Work to complete: The stretch from the line with "CaCoAgSi₂ (I-4m2, no." through the line with "Simulation summary" in the records below: write it out exactly, and nothing else.

Provided entries:
+ + + + + + +

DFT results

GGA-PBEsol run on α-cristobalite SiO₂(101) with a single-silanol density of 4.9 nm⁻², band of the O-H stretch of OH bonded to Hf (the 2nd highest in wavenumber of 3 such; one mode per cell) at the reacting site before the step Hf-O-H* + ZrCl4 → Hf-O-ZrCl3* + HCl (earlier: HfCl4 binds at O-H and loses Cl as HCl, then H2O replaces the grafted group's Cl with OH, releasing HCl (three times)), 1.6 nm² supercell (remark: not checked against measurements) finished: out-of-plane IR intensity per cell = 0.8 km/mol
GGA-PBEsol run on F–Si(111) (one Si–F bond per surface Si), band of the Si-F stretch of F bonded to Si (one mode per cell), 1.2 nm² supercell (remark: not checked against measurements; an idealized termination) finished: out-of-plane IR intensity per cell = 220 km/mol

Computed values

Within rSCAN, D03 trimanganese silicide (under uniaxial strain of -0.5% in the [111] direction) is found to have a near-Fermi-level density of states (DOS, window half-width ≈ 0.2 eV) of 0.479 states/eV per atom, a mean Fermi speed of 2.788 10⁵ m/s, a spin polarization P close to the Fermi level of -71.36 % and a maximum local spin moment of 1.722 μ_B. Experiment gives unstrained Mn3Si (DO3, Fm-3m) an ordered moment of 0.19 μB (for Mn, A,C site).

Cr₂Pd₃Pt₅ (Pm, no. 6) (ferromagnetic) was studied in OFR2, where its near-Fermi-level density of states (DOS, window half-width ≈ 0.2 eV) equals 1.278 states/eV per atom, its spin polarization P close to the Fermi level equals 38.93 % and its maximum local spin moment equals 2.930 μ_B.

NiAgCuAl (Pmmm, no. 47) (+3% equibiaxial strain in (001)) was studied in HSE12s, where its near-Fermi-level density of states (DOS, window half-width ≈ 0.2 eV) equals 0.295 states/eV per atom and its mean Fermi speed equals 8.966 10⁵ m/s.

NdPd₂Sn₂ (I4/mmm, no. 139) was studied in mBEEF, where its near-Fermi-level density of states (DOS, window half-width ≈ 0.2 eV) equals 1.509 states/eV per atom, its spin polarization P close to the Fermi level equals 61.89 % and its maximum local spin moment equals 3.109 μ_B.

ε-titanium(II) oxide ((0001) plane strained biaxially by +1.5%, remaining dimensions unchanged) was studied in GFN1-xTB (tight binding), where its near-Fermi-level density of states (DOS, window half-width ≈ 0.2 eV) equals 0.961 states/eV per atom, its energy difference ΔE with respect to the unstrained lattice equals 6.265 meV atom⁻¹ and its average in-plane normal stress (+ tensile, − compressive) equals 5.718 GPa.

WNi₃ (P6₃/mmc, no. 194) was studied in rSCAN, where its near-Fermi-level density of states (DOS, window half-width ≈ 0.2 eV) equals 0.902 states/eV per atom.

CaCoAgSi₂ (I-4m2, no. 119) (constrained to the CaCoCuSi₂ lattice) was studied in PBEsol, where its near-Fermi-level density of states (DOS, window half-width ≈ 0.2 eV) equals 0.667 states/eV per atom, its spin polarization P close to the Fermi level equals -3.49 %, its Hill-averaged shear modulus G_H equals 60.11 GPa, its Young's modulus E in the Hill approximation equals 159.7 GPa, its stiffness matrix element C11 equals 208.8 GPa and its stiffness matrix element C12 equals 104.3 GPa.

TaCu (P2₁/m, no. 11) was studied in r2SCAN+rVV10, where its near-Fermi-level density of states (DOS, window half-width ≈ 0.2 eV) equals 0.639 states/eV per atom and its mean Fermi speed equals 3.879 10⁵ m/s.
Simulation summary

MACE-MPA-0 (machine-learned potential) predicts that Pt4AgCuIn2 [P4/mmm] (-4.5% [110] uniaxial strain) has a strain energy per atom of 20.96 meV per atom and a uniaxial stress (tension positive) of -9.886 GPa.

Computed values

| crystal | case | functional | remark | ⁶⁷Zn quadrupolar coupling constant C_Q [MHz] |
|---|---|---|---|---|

+ + + + + + +

Task response:
CaCoAgSi₂ (I-4m2, no. 119) (constrained to the CaCoCuSi₂ lattice) was studied in PBEsol, where its near-Fermi-level density of states (DOS, window half-width ≈ 0.2 eV) equals 0.667 states/eV per atom, its spin polarization P close to the Fermi level equals -3.49 %, its Hill-averaged shear modulus G_H equals 60.11 GPa, its Young's modulus E in the Hill approximation equals 159.7 GPa, its stiffness matrix element C11 equals 208.8 GPa and its stiffness matrix element C12 equals 104.3 GPa.

TaCu (P2₁/m, no. 11) was studied in r2SCAN+rVV10, where its near-Fermi-level density of states (DOS, window half-width ≈ 0.2 eV) equals 0.639 states/eV per atom and its mean Fermi speed equals 3.879 10⁵ m/s.
Simulation summary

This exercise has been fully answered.